The word "According" marks the lines to copy; find all of them in the entries below.

**Information**
※
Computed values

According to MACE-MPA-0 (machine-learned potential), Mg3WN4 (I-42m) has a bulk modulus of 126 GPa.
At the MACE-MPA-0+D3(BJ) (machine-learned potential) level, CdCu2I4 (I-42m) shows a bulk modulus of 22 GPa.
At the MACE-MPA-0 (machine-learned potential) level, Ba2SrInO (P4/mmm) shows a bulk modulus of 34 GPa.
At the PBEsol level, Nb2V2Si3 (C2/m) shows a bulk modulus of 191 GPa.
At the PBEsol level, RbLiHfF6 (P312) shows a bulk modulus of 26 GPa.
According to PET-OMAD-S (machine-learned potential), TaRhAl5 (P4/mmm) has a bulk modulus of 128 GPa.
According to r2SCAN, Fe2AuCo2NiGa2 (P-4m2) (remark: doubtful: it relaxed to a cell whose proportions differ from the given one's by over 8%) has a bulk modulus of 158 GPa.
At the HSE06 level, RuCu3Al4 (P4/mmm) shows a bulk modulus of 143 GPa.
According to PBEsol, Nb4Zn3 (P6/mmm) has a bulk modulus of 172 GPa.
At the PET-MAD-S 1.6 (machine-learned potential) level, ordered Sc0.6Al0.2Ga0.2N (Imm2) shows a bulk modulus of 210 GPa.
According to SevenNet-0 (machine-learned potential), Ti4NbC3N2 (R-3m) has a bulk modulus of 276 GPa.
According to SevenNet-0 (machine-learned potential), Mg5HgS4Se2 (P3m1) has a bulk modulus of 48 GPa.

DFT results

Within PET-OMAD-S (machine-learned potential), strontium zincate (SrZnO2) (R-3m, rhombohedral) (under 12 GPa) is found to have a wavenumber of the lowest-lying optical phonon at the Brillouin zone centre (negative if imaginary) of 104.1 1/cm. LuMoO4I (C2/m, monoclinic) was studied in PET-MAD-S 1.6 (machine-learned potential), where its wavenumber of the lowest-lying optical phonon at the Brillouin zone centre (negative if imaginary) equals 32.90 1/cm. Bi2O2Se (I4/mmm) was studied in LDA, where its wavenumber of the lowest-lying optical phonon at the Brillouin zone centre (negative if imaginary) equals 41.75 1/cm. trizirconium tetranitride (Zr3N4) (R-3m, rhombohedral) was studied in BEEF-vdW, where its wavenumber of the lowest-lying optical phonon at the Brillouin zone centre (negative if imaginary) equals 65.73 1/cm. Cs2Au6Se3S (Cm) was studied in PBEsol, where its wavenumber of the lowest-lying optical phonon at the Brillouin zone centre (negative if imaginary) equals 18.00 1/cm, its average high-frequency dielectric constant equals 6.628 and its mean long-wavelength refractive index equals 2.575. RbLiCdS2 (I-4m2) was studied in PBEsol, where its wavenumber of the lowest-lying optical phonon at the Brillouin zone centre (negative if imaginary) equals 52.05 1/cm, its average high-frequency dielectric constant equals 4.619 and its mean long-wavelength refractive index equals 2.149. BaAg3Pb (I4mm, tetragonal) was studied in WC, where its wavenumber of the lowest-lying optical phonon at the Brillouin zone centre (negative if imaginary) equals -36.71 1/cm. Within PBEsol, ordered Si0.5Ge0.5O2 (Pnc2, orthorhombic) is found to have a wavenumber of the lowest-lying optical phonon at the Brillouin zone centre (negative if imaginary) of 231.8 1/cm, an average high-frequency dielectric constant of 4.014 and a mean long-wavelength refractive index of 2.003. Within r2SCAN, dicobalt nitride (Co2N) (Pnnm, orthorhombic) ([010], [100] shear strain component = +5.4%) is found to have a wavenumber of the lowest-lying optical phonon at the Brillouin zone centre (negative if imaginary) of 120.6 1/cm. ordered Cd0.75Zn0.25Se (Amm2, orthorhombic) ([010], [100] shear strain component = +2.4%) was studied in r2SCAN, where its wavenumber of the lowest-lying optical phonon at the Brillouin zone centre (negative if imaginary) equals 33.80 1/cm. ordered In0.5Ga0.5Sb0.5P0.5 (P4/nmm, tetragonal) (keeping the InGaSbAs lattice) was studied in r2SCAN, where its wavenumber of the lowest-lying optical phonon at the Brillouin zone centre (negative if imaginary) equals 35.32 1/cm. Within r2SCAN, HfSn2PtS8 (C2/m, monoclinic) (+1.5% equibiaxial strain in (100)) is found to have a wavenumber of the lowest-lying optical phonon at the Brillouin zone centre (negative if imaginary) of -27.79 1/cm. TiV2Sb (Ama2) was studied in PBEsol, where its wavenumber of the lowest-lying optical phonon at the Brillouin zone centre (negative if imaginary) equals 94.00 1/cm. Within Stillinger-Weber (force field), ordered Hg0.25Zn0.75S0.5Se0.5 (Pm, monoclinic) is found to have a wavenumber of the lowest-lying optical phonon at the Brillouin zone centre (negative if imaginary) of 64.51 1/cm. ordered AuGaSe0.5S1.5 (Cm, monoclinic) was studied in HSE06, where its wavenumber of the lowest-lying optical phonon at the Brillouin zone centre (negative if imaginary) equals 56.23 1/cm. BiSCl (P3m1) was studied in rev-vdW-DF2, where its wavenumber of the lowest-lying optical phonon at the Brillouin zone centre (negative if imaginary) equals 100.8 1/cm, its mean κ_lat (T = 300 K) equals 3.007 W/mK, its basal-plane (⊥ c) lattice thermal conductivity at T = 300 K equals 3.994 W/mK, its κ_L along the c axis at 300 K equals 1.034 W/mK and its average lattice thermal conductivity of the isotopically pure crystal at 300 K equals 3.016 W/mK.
※
**Answer for this exercise**
According to MACE-MPA-0 (machine-learned potential), Mg3WN4 (I-42m) has a bulk modulus of 126 GPa.
According to PET-OMAD-S (machine-learned potential), TaRhAl5 (P4/mmm) has a bulk modulus of 128 GPa.
According to r2SCAN, Fe2AuCo2NiGa2 (P-4m2) (remark: doubtful: it relaxed to a cell whose proportions differ from the given one's by over 8%) has a bulk modulus of 158 GPa.
According to PBEsol, Nb4Zn3 (P6/mmm) has a bulk modulus of 172 GPa.
According to SevenNet-0 (machine-learned potential), Ti4NbC3N2 (R-3m) has a bulk modulus of 276 GPa.
According to SevenNet-0 (machine-learned potential), Mg5HgS4Se2 (P3m1) has a bulk modulus of 48 GPa.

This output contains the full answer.